== The task ==
Your answer must contain each line of the listing in which "energy" appears, copied in full.

== Provided records ==
=== Section Start ===

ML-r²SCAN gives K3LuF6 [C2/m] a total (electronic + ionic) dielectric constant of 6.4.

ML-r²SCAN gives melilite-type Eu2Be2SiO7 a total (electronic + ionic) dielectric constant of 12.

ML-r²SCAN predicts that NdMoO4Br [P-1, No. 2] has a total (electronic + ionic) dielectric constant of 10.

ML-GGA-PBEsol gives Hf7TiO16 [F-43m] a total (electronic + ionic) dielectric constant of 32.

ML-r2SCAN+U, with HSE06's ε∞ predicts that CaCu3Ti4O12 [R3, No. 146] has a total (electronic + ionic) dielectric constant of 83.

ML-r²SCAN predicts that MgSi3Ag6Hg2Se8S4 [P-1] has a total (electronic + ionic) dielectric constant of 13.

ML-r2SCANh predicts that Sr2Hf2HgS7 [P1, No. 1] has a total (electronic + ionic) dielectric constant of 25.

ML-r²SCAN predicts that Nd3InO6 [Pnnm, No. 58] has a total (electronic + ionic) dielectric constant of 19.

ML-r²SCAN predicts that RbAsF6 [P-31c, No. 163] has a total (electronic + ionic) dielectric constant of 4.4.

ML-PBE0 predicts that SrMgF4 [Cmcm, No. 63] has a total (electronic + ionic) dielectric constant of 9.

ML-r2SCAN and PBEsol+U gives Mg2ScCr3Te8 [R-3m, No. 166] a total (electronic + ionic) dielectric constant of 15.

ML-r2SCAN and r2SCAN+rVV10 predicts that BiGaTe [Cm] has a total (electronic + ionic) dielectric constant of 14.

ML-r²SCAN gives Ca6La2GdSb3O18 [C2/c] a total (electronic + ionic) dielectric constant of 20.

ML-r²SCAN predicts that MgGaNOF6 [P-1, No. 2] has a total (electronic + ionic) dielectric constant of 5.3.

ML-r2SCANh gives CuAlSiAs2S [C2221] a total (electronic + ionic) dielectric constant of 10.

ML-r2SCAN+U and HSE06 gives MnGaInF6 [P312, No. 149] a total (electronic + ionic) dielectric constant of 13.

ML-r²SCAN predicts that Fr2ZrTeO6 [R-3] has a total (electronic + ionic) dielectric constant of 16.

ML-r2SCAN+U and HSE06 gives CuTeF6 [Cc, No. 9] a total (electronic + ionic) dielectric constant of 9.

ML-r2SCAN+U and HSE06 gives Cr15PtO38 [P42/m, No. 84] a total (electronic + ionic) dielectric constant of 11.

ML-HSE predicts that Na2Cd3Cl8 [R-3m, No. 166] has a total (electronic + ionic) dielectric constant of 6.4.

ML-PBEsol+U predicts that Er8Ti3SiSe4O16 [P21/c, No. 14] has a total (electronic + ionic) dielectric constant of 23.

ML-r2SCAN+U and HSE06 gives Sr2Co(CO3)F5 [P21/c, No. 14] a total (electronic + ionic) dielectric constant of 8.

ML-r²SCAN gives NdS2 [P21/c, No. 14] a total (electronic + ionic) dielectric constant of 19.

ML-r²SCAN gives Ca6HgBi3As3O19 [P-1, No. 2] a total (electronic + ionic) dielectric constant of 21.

=== Section End ===
=== Section Start ===

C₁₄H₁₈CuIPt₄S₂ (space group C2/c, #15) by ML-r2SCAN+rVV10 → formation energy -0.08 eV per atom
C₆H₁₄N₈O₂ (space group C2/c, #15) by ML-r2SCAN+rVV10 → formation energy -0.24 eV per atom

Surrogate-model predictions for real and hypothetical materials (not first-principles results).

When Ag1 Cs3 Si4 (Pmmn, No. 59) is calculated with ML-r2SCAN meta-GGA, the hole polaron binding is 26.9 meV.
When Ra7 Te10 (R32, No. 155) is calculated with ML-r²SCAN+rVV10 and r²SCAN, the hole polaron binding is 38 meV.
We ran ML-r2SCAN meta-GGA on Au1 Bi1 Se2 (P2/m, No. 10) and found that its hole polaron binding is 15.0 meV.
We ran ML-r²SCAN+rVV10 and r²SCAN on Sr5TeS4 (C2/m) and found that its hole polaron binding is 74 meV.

=== Section End ===
=== Section Start ===

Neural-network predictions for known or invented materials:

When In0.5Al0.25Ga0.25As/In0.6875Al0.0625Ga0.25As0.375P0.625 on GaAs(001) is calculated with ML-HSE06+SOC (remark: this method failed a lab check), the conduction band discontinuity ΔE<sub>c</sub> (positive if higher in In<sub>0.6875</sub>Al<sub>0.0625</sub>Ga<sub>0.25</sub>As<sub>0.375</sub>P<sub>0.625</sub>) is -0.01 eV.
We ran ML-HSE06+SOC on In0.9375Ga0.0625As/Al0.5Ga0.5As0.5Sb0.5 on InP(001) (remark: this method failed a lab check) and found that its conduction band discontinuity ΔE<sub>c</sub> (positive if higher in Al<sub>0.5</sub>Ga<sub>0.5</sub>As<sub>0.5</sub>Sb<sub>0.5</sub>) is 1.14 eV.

=== Section End ===

== Final answer ==
C₁₄H₁₈CuIPt₄S₂ (space group C2/c, #15) by ML-r2SCAN+rVV10 → formation energy -0.08 eV per atom
C₆H₁₄N₈O₂ (space group C2/c, #15) by ML-r2SCAN+rVV10 → formation energy -0.24 eV per atom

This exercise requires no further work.